#### Aim of the task
Pull every line containing "work" from the entries.

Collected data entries
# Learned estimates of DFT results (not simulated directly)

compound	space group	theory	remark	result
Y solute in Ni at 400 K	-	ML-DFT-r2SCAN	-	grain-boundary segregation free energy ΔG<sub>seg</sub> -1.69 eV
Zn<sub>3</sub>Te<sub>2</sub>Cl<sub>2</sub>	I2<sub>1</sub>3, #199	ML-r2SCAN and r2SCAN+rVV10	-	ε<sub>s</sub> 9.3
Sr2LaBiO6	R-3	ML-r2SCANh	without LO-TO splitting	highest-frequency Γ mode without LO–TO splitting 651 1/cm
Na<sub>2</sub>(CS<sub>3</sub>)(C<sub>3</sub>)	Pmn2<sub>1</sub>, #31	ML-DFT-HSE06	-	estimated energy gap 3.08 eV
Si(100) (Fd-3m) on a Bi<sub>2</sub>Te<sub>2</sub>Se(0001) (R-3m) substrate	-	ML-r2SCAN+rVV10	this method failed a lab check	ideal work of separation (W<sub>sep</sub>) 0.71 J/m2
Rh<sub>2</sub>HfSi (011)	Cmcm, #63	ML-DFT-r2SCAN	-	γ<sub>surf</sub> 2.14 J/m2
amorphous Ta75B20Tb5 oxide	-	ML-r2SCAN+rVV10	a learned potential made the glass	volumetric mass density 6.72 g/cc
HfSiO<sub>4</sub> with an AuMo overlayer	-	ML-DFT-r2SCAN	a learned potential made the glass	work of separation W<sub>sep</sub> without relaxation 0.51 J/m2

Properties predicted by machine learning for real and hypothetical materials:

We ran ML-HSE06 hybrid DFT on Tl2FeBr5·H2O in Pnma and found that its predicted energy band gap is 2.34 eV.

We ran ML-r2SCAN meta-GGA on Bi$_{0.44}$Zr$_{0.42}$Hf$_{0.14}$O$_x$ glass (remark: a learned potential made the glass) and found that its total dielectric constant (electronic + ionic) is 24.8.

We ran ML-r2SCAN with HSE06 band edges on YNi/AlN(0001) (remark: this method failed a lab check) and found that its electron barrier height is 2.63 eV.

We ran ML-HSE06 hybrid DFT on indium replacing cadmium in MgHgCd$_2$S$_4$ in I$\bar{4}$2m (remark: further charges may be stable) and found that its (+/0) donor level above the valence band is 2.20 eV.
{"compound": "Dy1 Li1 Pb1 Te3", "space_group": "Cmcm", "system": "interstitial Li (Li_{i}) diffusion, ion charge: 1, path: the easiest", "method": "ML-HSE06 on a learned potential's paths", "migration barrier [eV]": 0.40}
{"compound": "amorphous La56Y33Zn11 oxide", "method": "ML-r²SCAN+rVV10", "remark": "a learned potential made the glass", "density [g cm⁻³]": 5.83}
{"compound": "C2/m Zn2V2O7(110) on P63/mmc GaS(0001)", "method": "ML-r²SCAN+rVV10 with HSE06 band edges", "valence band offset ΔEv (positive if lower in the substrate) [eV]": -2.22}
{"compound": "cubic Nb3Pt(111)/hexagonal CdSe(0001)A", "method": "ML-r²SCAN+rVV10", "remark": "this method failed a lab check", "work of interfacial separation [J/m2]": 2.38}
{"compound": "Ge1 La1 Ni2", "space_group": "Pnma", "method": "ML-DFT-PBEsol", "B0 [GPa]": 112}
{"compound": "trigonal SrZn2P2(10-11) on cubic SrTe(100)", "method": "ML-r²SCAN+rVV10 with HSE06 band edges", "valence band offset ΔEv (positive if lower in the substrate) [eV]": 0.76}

#### Exercise answer
Si(100) (Fd-3m) on a Bi<sub>2</sub>Te<sub>2</sub>Se(0001) (R-3m) substrate	-	ML-r2SCAN+rVV10	this method failed a lab check	ideal work of separation (W<sub>sep</sub>) 0.71 J/m2
HfSiO<sub>4</sub> with an AuMo overlayer	-	ML-DFT-r2SCAN	a learned potential made the glass	work of separation W<sub>sep</sub> without relaxation 0.51 J/m2
{"compound": "cubic Nb3Pt(111)/hexagonal CdSe(0001)A", "method": "ML-r²SCAN+rVV10", "remark": "this method failed a lab check", "work of interfacial separation [J/m2]": 2.38}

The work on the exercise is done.